Task brief
The lines below starting at the line containing "Ti3Si0.93Ge0.07C2 (P63/mmc), 340 37 12.0" and ending at the line containing "check & -0.54 \\" are to be repeated exactly, with both ends kept and nothing else added.

Data for this exercise

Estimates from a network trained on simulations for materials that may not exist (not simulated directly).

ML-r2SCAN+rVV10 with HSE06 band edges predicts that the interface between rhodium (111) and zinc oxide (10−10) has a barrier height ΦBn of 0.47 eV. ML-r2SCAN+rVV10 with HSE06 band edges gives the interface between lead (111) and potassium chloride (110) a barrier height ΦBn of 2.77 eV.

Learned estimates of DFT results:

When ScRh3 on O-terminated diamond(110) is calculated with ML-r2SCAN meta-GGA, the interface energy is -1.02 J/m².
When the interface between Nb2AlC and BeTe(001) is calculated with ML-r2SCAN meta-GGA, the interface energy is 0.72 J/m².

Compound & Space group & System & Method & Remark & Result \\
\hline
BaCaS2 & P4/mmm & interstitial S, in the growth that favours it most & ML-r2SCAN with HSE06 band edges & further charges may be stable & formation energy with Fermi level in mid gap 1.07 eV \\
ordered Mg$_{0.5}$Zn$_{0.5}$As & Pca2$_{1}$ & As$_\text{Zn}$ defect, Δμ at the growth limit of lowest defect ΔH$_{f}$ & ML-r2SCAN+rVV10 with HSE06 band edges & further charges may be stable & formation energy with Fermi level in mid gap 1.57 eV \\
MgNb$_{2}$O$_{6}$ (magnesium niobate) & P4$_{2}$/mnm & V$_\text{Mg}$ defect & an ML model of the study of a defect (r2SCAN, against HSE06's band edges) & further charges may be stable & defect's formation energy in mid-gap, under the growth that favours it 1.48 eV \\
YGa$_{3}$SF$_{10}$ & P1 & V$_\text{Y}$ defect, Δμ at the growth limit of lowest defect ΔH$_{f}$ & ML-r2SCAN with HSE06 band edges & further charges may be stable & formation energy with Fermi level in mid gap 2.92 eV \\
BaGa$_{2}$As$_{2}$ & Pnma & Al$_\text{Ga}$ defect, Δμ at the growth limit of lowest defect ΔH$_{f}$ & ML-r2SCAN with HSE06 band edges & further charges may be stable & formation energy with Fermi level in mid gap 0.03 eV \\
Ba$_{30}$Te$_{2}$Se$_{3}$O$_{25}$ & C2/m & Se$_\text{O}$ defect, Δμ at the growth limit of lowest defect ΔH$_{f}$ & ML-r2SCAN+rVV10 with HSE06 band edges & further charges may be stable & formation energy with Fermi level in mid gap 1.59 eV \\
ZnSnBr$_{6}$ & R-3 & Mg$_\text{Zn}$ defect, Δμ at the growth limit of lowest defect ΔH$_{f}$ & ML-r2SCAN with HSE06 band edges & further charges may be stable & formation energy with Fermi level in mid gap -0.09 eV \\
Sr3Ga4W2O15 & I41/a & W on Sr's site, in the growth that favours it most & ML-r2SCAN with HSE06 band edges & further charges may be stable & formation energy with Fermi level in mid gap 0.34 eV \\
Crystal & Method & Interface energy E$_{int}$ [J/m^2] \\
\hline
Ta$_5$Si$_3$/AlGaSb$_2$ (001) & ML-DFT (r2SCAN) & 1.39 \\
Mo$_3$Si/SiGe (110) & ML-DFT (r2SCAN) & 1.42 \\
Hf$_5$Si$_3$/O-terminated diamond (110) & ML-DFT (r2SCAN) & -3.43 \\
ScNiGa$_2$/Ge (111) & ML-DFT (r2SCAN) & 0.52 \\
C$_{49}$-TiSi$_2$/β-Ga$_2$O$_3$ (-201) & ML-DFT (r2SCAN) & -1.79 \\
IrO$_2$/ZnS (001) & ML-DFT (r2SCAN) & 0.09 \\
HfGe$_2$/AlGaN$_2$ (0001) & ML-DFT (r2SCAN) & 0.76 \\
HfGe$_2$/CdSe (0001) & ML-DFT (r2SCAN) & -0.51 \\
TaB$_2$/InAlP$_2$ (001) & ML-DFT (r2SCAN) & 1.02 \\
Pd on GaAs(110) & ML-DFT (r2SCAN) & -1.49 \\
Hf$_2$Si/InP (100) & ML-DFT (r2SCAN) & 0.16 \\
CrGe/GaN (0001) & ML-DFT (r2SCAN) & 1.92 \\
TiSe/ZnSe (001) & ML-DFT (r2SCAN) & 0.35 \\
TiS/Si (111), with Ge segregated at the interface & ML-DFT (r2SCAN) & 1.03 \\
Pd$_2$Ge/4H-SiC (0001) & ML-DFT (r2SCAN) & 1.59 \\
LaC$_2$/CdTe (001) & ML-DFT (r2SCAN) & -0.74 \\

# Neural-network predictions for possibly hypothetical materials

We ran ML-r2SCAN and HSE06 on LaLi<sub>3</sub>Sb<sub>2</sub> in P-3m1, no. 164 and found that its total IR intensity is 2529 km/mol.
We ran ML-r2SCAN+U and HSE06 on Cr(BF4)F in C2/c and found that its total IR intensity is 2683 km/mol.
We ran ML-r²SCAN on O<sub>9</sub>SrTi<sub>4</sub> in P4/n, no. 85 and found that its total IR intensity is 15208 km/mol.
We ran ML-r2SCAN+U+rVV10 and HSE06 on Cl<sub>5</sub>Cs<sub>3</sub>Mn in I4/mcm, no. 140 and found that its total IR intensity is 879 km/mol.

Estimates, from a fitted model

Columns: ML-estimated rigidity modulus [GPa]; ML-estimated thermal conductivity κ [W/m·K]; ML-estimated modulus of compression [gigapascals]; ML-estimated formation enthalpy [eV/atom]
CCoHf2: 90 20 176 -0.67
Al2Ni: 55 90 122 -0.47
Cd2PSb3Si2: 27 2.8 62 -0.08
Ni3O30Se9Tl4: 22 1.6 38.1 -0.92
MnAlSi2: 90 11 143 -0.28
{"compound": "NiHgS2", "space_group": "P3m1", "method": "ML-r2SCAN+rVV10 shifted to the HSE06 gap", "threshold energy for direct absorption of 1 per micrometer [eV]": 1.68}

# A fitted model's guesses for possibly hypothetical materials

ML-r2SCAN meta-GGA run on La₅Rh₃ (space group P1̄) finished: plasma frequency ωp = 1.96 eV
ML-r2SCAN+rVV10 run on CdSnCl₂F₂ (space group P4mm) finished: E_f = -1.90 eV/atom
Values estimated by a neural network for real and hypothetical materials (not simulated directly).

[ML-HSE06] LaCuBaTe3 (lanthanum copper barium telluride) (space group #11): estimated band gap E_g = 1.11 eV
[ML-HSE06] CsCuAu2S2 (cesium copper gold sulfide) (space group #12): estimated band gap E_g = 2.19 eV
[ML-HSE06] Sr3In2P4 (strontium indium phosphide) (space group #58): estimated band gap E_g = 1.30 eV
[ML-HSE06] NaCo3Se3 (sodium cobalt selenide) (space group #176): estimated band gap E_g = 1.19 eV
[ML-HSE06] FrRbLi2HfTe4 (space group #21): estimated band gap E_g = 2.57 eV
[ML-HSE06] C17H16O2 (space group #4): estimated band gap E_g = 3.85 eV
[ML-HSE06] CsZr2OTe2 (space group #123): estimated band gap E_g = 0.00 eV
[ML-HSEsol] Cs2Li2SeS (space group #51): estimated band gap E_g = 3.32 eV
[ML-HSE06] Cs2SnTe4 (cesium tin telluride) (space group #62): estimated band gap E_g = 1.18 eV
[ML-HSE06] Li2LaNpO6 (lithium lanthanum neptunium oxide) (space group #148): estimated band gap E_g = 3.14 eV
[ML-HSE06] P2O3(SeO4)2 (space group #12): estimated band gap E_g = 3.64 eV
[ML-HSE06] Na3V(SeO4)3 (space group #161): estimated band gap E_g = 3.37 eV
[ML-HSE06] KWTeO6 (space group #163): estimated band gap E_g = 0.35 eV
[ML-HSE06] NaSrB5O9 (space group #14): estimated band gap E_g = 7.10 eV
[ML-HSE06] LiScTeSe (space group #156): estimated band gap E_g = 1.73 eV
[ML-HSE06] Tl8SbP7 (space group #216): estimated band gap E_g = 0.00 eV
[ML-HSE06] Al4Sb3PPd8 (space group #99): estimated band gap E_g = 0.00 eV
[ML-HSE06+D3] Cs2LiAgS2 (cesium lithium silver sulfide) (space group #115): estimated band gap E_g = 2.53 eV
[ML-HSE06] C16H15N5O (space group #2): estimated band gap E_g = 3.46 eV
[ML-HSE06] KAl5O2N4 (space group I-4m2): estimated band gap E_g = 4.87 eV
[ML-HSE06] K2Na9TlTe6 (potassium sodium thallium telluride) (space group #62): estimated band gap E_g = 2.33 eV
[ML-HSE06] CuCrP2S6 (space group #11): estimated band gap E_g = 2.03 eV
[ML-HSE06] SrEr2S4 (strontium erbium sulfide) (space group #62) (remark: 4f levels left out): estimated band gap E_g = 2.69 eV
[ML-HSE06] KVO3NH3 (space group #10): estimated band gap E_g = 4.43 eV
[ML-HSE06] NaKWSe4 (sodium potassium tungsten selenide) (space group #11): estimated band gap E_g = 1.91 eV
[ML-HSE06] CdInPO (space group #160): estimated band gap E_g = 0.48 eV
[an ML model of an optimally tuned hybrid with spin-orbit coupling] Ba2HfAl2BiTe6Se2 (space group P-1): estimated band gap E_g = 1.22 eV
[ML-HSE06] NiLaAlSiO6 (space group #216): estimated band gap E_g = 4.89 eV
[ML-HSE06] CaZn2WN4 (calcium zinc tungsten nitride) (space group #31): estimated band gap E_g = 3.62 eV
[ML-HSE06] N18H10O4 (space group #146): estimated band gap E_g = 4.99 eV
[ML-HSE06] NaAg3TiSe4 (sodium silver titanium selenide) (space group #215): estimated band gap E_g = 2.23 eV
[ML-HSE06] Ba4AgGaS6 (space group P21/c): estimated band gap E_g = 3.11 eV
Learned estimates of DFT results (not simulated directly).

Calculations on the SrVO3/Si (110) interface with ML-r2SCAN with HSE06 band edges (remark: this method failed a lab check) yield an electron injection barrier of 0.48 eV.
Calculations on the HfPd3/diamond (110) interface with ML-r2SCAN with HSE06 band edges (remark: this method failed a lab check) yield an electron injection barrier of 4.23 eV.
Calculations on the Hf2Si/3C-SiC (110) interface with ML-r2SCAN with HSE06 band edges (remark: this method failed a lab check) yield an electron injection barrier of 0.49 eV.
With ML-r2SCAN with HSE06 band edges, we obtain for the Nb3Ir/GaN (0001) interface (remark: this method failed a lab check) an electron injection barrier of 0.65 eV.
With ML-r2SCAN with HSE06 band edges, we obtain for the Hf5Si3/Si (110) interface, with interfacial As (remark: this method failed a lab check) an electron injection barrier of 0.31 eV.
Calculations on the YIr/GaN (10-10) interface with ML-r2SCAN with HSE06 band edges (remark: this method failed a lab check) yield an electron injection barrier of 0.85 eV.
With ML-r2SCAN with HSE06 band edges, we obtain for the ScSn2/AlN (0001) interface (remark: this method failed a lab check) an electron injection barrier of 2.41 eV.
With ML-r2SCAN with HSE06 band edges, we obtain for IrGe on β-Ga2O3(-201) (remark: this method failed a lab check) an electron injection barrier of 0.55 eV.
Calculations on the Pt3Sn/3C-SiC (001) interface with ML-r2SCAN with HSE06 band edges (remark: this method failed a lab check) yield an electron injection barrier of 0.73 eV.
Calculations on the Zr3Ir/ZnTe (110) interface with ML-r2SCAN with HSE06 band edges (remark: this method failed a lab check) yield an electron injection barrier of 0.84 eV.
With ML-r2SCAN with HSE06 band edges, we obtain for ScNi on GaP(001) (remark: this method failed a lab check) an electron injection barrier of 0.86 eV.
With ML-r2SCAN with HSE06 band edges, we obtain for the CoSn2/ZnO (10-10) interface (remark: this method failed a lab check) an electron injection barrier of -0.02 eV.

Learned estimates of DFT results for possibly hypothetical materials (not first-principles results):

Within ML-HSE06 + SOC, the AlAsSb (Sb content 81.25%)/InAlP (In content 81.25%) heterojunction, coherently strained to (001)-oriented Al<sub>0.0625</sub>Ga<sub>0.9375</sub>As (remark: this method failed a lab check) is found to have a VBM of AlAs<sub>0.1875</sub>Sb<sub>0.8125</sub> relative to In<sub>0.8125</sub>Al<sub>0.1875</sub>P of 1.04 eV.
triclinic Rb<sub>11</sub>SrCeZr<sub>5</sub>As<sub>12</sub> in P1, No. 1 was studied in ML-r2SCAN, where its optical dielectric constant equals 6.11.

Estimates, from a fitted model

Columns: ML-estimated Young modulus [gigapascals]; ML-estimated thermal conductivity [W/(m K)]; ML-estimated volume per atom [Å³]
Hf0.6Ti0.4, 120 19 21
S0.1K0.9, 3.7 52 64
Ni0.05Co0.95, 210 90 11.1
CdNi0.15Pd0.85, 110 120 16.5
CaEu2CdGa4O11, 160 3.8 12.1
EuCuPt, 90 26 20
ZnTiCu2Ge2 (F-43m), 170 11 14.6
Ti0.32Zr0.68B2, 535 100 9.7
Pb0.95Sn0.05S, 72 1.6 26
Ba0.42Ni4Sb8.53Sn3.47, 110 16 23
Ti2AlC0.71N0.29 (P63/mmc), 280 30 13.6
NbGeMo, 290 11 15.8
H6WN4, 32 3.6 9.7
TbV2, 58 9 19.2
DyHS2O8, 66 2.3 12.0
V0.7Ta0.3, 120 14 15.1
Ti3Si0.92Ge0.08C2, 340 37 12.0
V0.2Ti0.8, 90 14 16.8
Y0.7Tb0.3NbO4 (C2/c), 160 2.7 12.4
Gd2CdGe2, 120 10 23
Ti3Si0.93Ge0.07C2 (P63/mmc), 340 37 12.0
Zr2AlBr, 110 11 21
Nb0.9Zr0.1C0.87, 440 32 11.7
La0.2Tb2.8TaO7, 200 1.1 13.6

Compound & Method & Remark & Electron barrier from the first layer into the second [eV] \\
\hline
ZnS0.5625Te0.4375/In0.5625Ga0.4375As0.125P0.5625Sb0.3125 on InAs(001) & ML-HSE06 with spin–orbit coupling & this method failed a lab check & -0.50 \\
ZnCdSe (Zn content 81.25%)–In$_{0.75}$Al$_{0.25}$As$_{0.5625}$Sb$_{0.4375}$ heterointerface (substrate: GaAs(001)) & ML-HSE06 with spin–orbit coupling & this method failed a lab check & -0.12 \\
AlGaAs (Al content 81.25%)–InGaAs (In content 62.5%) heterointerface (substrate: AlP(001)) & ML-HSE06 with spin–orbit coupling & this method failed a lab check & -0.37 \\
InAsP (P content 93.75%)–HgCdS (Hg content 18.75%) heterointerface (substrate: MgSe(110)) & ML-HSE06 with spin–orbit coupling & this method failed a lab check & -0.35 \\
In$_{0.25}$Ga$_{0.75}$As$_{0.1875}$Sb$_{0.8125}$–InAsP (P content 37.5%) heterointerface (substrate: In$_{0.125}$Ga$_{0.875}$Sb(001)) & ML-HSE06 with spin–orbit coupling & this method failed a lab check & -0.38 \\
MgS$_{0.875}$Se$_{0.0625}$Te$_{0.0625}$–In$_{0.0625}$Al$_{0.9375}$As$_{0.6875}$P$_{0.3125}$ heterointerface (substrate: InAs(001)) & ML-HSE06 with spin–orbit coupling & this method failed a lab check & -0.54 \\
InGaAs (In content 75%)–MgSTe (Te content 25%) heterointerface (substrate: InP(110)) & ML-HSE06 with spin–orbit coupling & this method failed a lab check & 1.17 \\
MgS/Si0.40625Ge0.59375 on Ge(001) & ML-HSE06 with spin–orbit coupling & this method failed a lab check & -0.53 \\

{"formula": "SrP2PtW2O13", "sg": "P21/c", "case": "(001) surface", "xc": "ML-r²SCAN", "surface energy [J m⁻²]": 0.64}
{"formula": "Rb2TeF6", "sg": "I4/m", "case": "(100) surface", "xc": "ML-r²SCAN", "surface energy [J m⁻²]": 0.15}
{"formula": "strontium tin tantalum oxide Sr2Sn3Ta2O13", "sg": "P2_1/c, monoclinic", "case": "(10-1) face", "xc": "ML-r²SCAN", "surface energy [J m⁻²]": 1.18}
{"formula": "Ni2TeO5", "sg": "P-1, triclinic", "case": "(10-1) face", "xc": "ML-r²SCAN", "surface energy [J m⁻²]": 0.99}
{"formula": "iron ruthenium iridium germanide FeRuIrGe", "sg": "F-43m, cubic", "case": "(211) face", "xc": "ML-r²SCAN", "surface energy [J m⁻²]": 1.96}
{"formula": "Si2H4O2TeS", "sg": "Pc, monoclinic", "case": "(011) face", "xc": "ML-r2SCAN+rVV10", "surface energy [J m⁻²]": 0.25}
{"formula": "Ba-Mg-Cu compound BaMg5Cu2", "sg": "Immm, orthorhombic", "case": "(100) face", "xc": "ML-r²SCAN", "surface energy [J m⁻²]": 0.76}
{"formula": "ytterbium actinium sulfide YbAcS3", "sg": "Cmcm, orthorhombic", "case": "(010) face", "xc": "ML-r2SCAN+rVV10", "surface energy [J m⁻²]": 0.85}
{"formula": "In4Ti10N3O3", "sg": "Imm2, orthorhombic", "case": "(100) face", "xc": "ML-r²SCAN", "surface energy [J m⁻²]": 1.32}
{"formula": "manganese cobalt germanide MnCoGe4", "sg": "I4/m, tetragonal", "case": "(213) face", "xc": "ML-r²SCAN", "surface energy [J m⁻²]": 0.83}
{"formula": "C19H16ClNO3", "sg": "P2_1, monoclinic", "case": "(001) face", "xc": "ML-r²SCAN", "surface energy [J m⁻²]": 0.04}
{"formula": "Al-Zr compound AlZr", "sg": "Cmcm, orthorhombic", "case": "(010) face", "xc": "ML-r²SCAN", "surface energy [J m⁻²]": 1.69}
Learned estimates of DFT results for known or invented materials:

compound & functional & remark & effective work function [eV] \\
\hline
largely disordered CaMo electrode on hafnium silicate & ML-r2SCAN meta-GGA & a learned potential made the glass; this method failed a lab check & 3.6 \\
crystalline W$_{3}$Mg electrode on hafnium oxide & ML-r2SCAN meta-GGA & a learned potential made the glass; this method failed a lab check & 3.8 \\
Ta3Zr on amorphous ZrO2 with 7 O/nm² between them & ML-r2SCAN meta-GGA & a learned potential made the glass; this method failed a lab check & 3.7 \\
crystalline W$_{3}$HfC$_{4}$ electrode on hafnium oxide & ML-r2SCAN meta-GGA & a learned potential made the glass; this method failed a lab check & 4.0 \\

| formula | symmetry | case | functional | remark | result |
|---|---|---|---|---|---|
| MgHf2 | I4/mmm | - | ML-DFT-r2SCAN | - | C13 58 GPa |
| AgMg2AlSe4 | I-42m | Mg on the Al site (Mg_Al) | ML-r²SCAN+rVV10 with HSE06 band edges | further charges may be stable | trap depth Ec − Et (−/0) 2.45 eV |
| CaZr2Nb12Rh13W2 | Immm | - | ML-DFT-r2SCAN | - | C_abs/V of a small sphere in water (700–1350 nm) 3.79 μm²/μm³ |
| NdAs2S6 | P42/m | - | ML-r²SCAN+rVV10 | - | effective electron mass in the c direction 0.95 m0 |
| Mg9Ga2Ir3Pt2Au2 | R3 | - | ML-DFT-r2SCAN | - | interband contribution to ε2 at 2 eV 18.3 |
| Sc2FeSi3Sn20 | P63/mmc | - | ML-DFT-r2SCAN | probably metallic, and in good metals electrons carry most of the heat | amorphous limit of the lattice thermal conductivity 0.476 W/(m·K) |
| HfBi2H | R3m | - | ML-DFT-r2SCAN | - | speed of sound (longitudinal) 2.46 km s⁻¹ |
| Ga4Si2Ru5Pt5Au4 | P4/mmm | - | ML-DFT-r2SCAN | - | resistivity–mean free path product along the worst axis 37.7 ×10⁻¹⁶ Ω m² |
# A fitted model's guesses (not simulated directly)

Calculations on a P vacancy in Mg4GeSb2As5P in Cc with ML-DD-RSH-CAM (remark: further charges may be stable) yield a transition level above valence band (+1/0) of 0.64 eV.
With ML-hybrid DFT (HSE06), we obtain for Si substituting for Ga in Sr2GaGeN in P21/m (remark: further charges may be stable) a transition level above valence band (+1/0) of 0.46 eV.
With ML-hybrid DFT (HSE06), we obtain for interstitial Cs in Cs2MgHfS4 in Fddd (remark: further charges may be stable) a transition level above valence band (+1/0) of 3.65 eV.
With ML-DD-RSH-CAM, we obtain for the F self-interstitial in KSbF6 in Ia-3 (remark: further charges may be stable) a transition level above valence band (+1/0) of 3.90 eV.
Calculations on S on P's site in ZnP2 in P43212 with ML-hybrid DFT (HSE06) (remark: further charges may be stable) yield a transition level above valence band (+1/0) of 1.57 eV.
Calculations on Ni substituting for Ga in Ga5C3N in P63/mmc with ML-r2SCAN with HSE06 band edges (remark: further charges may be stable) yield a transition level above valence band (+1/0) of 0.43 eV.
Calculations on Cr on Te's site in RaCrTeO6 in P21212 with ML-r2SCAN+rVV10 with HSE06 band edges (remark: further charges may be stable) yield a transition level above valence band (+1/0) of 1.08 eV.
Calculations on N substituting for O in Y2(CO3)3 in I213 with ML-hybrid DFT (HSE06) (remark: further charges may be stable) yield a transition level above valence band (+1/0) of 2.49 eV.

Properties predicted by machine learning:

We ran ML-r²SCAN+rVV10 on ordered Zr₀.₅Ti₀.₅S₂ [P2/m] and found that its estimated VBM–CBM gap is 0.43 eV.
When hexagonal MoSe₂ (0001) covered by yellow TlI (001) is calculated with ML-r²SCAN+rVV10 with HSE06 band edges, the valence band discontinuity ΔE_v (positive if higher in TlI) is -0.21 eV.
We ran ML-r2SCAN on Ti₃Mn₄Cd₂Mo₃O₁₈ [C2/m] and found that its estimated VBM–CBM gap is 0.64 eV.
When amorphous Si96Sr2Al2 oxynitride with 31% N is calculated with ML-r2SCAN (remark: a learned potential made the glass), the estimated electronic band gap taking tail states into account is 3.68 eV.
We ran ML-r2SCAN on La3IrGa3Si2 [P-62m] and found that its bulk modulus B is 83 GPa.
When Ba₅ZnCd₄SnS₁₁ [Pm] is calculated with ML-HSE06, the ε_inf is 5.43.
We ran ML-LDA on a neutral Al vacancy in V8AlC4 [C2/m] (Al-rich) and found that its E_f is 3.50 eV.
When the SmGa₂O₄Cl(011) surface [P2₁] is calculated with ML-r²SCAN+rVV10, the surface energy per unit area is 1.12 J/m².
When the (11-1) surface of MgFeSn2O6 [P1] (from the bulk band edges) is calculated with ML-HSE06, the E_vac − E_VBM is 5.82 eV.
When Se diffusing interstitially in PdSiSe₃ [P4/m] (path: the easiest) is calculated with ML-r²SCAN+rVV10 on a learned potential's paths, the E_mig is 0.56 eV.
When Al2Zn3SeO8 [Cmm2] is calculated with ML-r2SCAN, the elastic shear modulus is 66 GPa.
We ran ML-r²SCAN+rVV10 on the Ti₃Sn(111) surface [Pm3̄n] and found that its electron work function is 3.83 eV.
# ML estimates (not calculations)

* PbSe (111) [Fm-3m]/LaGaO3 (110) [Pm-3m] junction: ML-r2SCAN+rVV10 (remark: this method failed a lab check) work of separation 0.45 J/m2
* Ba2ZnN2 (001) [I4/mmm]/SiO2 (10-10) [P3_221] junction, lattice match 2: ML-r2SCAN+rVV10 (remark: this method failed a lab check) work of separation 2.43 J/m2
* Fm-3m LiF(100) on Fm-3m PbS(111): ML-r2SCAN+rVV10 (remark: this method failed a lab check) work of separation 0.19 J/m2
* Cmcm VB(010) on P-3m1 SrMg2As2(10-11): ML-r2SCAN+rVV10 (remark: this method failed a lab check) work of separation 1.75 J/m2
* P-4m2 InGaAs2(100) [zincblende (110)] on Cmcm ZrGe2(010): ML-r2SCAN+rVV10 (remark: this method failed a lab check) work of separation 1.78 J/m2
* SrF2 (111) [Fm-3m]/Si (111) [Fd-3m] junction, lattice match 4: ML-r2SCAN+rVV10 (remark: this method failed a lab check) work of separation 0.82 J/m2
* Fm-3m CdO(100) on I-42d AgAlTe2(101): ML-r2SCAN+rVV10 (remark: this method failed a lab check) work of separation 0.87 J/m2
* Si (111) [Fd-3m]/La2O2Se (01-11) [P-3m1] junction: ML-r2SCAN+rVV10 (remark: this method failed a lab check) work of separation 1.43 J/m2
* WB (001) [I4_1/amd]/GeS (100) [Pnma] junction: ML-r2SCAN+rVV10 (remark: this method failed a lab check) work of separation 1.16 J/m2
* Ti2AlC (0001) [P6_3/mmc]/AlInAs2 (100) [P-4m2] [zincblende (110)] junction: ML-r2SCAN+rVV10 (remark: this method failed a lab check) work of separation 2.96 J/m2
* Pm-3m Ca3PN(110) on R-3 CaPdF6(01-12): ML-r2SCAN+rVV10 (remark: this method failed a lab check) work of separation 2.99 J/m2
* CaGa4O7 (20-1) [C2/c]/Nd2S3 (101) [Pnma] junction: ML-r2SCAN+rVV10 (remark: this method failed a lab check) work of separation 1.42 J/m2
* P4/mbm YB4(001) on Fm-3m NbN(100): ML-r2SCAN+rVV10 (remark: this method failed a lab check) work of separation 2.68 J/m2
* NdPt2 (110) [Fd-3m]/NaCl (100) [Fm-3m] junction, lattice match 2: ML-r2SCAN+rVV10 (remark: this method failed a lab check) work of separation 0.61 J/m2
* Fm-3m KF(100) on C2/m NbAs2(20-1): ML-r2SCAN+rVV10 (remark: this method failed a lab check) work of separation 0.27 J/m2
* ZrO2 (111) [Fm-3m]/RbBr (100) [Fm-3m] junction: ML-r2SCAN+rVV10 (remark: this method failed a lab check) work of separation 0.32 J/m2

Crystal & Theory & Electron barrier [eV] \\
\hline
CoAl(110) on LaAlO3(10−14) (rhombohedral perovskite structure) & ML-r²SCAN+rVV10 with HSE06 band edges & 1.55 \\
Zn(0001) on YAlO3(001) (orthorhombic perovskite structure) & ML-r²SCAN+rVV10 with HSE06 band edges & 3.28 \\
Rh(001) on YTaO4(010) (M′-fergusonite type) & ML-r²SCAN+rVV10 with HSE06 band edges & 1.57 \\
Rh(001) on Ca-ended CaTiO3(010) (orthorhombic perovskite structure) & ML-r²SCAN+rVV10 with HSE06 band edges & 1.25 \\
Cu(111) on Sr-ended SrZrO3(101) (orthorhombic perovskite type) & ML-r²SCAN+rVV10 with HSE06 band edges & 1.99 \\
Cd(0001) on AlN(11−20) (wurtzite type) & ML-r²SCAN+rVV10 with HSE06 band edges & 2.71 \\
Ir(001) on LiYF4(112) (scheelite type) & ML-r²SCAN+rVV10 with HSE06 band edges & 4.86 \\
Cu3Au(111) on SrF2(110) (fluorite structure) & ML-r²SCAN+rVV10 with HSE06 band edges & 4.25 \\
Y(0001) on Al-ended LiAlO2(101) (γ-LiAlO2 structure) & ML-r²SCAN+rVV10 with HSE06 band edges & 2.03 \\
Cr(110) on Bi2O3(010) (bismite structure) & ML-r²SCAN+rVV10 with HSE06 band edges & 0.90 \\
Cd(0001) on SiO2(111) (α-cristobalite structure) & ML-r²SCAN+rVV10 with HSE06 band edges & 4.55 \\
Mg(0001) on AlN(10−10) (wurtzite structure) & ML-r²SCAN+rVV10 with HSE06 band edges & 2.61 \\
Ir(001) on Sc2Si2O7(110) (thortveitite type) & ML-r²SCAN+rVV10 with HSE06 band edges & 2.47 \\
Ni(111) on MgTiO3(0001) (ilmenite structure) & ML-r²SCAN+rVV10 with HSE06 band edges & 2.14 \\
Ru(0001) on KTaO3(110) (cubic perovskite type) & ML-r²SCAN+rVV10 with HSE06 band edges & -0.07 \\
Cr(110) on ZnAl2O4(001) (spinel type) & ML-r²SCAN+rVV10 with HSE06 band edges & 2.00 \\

Reply to the task
Ti3Si0.93Ge0.07C2 (P63/mmc), 340 37 12.0
Zr2AlBr, 110 11 21
Nb0.9Zr0.1C0.87, 440 32 11.7
La0.2Tb2.8TaO7, 200 1.1 13.6

Compound & Method & Remark & Electron barrier from the first layer into the second [eV] \\
\hline
ZnS0.5625Te0.4375/In0.5625Ga0.4375As0.125P0.5625Sb0.3125 on InAs(001) & ML-HSE06 with spin–orbit coupling & this method failed a lab check & -0.50 \\
ZnCdSe (Zn content 81.25%)–In$_{0.75}$Al$_{0.25}$As$_{0.5625}$Sb$_{0.4375}$ heterointerface (substrate: GaAs(001)) & ML-HSE06 with spin–orbit coupling & this method failed a lab check & -0.12 \\
AlGaAs (Al content 81.25%)–InGaAs (In content 62.5%) heterointerface (substrate: AlP(001)) & ML-HSE06 with spin–orbit coupling & this method failed a lab check & -0.37 \\
InAsP (P content 93.75%)–HgCdS (Hg content 18.75%) heterointerface (substrate: MgSe(110)) & ML-HSE06 with spin–orbit coupling & this method failed a lab check & -0.35 \\
In$_{0.25}$Ga$_{0.75}$As$_{0.1875}$Sb$_{0.8125}$–InAsP (P content 37.5%) heterointerface (substrate: In$_{0.125}$Ga$_{0.875}$Sb(001)) & ML-HSE06 with spin–orbit coupling & this method failed a lab check & -0.38 \\
MgS$_{0.875}$Se$_{0.0625}$Te$_{0.0625}$–In$_{0.0625}$Al$_{0.9375}$As$_{0.6875}$P$_{0.3125}$ heterointerface (substrate: InAs(001)) & ML-HSE06 with spin–orbit coupling & this method failed a lab check & -0.54 \\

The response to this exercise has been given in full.